== TASK DIRECTIONS ==
Counting from the line that holds "PuHgRbSe3 (space group", return each line exactly, through and including the last line of the entries.

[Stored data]
= = =
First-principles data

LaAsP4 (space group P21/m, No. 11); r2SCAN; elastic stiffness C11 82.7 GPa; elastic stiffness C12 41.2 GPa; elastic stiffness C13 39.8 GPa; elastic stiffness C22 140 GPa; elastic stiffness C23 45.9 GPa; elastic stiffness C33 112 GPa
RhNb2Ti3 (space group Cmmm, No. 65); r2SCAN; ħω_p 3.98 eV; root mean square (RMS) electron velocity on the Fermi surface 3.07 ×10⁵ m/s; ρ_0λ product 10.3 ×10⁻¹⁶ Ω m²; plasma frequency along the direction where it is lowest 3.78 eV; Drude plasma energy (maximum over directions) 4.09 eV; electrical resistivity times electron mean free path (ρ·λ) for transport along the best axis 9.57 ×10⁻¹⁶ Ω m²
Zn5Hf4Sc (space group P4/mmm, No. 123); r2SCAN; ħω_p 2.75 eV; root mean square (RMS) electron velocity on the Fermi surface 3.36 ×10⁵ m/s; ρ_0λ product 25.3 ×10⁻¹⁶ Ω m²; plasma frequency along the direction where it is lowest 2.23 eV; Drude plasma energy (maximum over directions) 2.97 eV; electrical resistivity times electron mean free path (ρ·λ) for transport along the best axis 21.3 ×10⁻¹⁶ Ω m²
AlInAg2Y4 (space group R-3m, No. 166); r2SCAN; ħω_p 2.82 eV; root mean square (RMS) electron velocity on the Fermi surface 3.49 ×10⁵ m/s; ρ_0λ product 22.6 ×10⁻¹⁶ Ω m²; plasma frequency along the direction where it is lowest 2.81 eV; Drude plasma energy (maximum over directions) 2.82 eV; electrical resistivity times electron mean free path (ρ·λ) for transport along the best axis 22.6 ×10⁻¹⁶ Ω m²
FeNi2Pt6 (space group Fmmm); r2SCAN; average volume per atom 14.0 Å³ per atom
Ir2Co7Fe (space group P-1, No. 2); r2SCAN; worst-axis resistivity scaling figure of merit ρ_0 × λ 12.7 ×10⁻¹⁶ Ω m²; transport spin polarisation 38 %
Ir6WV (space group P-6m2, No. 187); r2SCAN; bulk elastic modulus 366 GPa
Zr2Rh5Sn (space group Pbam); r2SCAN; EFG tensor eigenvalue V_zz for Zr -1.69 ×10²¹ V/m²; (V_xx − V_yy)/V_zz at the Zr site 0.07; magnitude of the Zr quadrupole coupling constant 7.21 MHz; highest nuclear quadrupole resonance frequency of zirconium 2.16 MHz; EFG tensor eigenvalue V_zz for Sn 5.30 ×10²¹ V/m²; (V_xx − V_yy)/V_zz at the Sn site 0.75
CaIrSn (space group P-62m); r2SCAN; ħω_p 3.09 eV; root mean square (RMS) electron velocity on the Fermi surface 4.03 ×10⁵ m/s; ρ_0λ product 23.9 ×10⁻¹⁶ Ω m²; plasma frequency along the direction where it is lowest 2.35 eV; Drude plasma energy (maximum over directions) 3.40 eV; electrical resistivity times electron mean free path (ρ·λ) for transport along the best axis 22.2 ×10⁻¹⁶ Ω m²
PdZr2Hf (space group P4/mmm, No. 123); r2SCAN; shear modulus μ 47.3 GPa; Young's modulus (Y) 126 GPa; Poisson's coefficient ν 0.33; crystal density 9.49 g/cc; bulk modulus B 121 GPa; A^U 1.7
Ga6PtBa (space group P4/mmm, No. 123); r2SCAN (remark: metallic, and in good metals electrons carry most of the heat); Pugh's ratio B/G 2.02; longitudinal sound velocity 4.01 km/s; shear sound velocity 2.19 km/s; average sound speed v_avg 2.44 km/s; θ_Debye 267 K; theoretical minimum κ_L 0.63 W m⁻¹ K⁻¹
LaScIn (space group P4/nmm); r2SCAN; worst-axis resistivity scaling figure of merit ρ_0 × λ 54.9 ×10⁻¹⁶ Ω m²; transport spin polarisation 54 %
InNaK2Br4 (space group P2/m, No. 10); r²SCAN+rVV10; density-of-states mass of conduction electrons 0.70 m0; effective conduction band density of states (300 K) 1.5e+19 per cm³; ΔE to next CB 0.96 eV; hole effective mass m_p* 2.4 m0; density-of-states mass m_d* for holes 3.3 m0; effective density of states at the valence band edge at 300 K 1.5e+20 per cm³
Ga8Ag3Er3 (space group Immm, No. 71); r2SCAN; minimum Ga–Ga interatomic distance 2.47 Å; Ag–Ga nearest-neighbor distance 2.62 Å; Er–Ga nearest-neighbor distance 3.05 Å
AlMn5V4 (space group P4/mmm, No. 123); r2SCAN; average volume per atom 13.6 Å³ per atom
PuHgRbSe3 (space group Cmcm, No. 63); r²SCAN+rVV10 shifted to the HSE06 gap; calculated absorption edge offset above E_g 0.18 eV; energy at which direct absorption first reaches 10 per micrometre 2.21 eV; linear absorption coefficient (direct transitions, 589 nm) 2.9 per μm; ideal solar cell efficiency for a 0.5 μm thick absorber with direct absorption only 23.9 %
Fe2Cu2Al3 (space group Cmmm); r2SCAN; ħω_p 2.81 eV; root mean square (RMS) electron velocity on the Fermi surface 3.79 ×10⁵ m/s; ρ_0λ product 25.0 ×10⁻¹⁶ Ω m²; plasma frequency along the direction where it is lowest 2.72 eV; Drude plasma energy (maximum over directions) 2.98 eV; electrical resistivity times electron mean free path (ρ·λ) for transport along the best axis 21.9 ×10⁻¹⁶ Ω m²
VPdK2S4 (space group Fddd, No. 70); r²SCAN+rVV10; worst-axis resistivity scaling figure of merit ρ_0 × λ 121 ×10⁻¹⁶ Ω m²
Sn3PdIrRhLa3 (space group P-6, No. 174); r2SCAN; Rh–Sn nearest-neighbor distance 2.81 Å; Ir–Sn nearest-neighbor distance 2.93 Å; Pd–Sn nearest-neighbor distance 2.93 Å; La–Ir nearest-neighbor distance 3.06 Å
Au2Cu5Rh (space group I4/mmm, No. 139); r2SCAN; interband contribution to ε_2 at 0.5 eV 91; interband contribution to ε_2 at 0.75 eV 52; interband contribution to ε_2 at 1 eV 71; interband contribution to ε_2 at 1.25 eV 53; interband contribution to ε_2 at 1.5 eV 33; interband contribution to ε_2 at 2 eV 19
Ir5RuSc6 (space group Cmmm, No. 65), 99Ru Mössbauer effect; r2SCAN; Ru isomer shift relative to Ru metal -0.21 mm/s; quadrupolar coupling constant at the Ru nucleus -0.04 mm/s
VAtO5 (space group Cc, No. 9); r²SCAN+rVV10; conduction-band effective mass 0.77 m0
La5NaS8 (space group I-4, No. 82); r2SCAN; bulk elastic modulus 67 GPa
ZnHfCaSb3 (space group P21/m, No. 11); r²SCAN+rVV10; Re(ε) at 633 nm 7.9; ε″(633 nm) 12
= = =
== EXERCISE OUTPUT ==
PuHgRbSe3 (space group Cmcm, No. 63); r²SCAN+rVV10 shifted to the HSE06 gap; calculated absorption edge offset above E_g 0.18 eV; energy at which direct absorption first reaches 10 per micrometre 2.21 eV; linear absorption coefficient (direct transitions, 589 nm) 2.9 per μm; ideal solar cell efficiency for a 0.5 μm thick absorber with direct absorption only 23.9 %
Fe2Cu2Al3 (space group Cmmm); r2SCAN; ħω_p 2.81 eV; root mean square (RMS) electron velocity on the Fermi surface 3.79 ×10⁵ m/s; ρ_0λ product 25.0 ×10⁻¹⁶ Ω m²; plasma frequency along the direction where it is lowest 2.72 eV; Drude plasma energy (maximum over directions) 2.98 eV; electrical resistivity times electron mean free path (ρ·λ) for transport along the best axis 21.9 ×10⁻¹⁶ Ω m²
VPdK2S4 (space group Fddd, No. 70); r²SCAN+rVV10; worst-axis resistivity scaling figure of merit ρ_0 × λ 121 ×10⁻¹⁶ Ω m²
Sn3PdIrRhLa3 (space group P-6, No. 174); r2SCAN; Rh–Sn nearest-neighbor distance 2.81 Å; Ir–Sn nearest-neighbor distance 2.93 Å; Pd–Sn nearest-neighbor distance 2.93 Å; La–Ir nearest-neighbor distance 3.06 Å
Au2Cu5Rh (space group I4/mmm, No. 139); r2SCAN; interband contribution to ε_2 at 0.5 eV 91; interband contribution to ε_2 at 0.75 eV 52; interband contribution to ε_2 at 1 eV 71; interband contribution to ε_2 at 1.25 eV 53; interband contribution to ε_2 at 1.5 eV 33; interband contribution to ε_2 at 2 eV 19
Ir5RuSc6 (space group Cmmm, No. 65), 99Ru Mössbauer effect; r2SCAN; Ru isomer shift relative to Ru metal -0.21 mm/s; quadrupolar coupling constant at the Ru nucleus -0.04 mm/s
VAtO5 (space group Cc, No. 9); r²SCAN+rVV10; conduction-band effective mass 0.77 m0
La5NaS8 (space group I-4, No. 82); r2SCAN; bulk elastic modulus 67 GPa
ZnHfCaSb3 (space group P21/m, No. 11); r²SCAN+rVV10; Re(ε) at 633 nm 7.9; ε″(633 nm) 12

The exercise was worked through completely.